#### Task to complete
Stop after the line that contains "10. Cu1 La2"; until then, restate each line of the entries word for word from the very first.

Data provided section start

1. Sr3CoInO6 (R-3c): DFT-HSE06 calculated minimum direct band gap 4.50 eV, calculated fundamental gap including spin–orbit effects 4.34 eV
2. CmCl5 (P-1, triclinic): DFT-HSE06 calculated minimum direct band gap 4.48 eV, calculated fundamental gap including spin–orbit effects 4.35 eV
3. K1 Ni1 O4 P1 (R-3, rhombohedral): DFT-HSE06 calculated minimum direct band gap 5.58 eV
4. Ga4 O7 Sn1 (Pmn21, orthorhombic): DFT-HSE06 calculated minimum direct band gap 4.25 eV, calculated fundamental gap including spin–orbit effects 3.89 eV, calculated smallest direct gap including spin–orbit coupling (SOC) 4.24 eV
5. Cr1 Se6 Tl2 Zr2 (C2/m, monoclinic): DFT-HSE06 calculated minimum direct band gap 0.96 eV, calculated fundamental gap including spin–orbit effects 0.75 eV
6. Au1 Gd1 In1 Li1 (F-43m, cubic): DFT-r2SCAN calculated minimum direct band gap 0.36 eV, calculated fundamental gap including spin–orbit effects 0.19 eV
7. Rh1 S4 Ta1 (Pmn21, orthorhombic): DFT-HSE06 calculated minimum direct band gap 1.03 eV, calculated fundamental gap including spin–orbit effects 0.99 eV, calculated smallest direct gap including spin–orbit coupling (SOC) 1.02 eV
8. B2 F10 H1 Pr1 (P21/m, monoclinic): DFT-HSE06 (remark: 4f levels left out) calculated minimum direct band gap 9.98 eV
9. Ba3 In1 Sb3 (Pnma, orthorhombic): DFT-HSE06 calculated minimum direct band gap 0.63 eV, calculated fundamental gap including spin–orbit effects 0.44 eV, calculated smallest direct gap including spin–orbit coupling (SOC) 0.44 eV
10. Cu1 La2 Mn1 O8 Sr2 (C2/m, monoclinic): r2SCAN+U calculated minimum direct band gap 0.92 eV
11. Cl6 K2 Na1 Tl1 (P21/c, monoclinic): r2SCAN+rVV10 calculated minimum direct band gap 2.91 eV, calculated fundamental gap including spin–orbit effects 2.84 eV
12. Cr1 Cu1 O8 W2 (C2/c, monoclinic): DFT-HSE06 calculated minimum direct band gap 1.76 eV, calculated fundamental gap including spin–orbit effects 1.62 eV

Data provided section end

#### Exercise response
1. Sr3CoInO6 (R-3c): DFT-HSE06 calculated minimum direct band gap 4.50 eV, calculated fundamental gap including spin–orbit effects 4.34 eV
2. CmCl5 (P-1, triclinic): DFT-HSE06 calculated minimum direct band gap 4.48 eV, calculated fundamental gap including spin–orbit effects 4.35 eV
3. K1 Ni1 O4 P1 (R-3, rhombohedral): DFT-HSE06 calculated minimum direct band gap 5.58 eV
4. Ga4 O7 Sn1 (Pmn21, orthorhombic): DFT-HSE06 calculated minimum direct band gap 4.25 eV, calculated fundamental gap including spin–orbit effects 3.89 eV, calculated smallest direct gap including spin–orbit coupling (SOC) 4.24 eV
5. Cr1 Se6 Tl2 Zr2 (C2/m, monoclinic): DFT-HSE06 calculated minimum direct band gap 0.96 eV, calculated fundamental gap including spin–orbit effects 0.75 eV
6. Au1 Gd1 In1 Li1 (F-43m, cubic): DFT-r2SCAN calculated minimum direct band gap 0.36 eV, calculated fundamental gap including spin–orbit effects 0.19 eV
7. Rh1 S4 Ta1 (Pmn21, orthorhombic): DFT-HSE06 calculated minimum direct band gap 1.03 eV, calculated fundamental gap including spin–orbit effects 0.99 eV, calculated smallest direct gap including spin–orbit coupling (SOC) 1.02 eV
8. B2 F10 H1 Pr1 (P21/m, monoclinic): DFT-HSE06 (remark: 4f levels left out) calculated minimum direct band gap 9.98 eV
9. Ba3 In1 Sb3 (Pnma, orthorhombic): DFT-HSE06 calculated minimum direct band gap 0.63 eV, calculated fundamental gap including spin–orbit effects 0.44 eV, calculated smallest direct gap including spin–orbit coupling (SOC) 0.44 eV
10. Cu1 La2 Mn1 O8 Sr2 (C2/m, monoclinic): r2SCAN+U calculated minimum direct band gap 0.92 eV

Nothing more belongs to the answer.